Take the entries below and print, exactly, the stretch from the line containing "Compound & Space" through the line containing "MgO & - & (0 0", both included.

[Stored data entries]
....................
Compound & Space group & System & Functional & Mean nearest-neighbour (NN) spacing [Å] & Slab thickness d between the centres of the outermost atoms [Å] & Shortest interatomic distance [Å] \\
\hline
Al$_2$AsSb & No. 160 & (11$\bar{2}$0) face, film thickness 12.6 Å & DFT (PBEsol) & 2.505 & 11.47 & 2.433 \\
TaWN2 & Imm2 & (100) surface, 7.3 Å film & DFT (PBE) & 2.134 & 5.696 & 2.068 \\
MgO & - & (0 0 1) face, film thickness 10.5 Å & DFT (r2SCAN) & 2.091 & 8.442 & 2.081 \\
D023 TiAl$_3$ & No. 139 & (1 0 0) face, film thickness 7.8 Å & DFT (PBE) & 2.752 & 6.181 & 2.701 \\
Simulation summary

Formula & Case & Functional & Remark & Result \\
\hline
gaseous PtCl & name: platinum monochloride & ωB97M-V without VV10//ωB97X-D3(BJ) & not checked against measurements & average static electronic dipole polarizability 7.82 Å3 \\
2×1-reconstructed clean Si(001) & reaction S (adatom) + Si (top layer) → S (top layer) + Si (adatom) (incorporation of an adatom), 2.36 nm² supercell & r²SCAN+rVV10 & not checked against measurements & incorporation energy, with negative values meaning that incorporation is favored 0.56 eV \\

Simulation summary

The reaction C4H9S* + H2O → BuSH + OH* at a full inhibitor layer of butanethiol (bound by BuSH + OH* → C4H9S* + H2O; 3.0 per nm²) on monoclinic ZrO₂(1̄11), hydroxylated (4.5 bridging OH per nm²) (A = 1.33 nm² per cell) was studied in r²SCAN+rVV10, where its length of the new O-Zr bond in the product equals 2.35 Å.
....................
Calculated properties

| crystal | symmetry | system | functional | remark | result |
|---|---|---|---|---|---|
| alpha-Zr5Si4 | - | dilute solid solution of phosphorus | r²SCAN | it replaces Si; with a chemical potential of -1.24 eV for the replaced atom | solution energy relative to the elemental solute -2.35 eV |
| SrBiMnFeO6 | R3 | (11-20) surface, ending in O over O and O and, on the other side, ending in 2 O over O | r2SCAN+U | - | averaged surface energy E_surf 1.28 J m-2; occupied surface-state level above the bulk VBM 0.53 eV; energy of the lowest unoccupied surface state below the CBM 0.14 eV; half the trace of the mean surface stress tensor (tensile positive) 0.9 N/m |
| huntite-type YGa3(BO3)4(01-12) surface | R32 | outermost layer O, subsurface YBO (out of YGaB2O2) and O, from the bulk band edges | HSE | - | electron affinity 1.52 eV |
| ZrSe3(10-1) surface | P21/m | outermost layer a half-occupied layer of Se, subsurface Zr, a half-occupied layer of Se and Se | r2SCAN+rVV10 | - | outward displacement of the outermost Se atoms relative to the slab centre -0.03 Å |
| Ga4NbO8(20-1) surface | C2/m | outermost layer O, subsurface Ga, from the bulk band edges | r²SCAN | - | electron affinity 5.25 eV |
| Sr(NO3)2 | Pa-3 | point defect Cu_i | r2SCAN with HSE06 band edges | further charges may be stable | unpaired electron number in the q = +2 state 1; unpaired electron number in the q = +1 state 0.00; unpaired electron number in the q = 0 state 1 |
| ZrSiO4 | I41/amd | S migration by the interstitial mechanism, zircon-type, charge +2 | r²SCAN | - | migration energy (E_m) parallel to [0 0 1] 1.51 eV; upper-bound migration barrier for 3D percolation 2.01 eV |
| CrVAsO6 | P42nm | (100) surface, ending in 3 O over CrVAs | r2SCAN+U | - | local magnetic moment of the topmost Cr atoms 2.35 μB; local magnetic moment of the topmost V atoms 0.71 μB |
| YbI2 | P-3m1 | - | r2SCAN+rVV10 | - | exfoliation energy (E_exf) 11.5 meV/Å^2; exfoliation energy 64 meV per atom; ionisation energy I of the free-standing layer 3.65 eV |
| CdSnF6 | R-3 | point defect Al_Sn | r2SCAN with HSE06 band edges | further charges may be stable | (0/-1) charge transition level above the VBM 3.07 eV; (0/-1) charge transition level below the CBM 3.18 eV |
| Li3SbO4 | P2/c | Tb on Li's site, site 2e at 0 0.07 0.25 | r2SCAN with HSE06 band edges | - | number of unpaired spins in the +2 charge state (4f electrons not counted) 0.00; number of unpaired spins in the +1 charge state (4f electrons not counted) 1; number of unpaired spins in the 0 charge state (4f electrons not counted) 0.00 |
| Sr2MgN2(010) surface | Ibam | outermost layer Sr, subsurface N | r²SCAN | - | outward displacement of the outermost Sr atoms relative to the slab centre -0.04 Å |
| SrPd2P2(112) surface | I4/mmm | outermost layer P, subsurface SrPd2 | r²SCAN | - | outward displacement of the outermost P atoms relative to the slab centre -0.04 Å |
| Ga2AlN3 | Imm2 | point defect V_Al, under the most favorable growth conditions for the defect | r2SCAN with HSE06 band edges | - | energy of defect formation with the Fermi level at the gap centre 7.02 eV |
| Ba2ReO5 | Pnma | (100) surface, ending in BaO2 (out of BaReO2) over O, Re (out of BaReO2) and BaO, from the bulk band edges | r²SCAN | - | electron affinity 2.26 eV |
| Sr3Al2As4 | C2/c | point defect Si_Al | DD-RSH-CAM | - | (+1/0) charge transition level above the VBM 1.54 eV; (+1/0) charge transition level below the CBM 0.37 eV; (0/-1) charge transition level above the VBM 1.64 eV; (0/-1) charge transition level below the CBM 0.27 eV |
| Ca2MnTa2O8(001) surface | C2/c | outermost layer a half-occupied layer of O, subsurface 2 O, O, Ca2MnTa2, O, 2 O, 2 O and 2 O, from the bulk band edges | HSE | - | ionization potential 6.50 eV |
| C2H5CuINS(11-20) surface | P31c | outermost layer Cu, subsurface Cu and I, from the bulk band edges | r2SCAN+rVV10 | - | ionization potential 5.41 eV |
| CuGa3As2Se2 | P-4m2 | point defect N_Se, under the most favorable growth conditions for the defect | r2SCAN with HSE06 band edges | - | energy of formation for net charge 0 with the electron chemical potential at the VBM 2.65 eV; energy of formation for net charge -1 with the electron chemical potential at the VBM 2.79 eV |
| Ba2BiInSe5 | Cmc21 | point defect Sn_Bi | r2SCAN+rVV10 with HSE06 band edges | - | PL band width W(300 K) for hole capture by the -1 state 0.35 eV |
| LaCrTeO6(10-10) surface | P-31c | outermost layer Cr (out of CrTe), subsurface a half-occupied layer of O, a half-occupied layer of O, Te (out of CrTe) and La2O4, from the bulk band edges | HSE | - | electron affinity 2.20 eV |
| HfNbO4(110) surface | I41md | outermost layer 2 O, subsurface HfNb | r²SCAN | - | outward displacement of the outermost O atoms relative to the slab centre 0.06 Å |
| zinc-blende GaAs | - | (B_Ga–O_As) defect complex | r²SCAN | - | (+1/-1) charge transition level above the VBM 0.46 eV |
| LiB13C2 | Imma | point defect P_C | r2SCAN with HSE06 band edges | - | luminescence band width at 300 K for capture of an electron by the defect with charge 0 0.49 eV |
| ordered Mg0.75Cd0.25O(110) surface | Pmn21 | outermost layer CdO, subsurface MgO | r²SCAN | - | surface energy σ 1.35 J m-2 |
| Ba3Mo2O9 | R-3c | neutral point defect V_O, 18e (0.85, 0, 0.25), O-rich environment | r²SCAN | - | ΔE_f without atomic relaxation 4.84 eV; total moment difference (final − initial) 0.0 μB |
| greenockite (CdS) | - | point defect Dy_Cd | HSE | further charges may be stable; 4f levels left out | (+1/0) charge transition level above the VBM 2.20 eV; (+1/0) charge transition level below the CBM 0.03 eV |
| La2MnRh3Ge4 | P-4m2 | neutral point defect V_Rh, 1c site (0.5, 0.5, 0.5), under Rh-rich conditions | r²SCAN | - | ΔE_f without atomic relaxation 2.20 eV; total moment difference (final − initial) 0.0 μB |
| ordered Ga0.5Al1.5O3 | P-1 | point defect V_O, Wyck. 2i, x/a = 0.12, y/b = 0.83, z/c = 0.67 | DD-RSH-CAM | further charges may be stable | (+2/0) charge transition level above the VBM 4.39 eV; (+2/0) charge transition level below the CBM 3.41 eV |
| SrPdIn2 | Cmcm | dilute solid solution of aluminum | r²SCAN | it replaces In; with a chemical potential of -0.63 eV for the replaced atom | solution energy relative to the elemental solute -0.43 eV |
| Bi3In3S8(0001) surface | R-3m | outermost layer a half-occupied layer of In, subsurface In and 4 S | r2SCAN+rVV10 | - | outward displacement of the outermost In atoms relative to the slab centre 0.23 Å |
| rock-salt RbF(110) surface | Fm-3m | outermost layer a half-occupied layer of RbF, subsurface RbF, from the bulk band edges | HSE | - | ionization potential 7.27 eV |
....................
Result of the exercise
Compound & Space group & System & Functional & Mean nearest-neighbour (NN) spacing [Å] & Slab thickness d between the centres of the outermost atoms [Å] & Shortest interatomic distance [Å] \\
\hline
Al$_2$AsSb & No. 160 & (11$\bar{2}$0) face, film thickness 12.6 Å & DFT (PBEsol) & 2.505 & 11.47 & 2.433 \\
TaWN2 & Imm2 & (100) surface, 7.3 Å film & DFT (PBE) & 2.134 & 5.696 & 2.068 \\
MgO & - & (0 0 1) face, film thickness 10.5 Å & DFT (r2SCAN) & 2.091 & 8.442 & 2.081 \\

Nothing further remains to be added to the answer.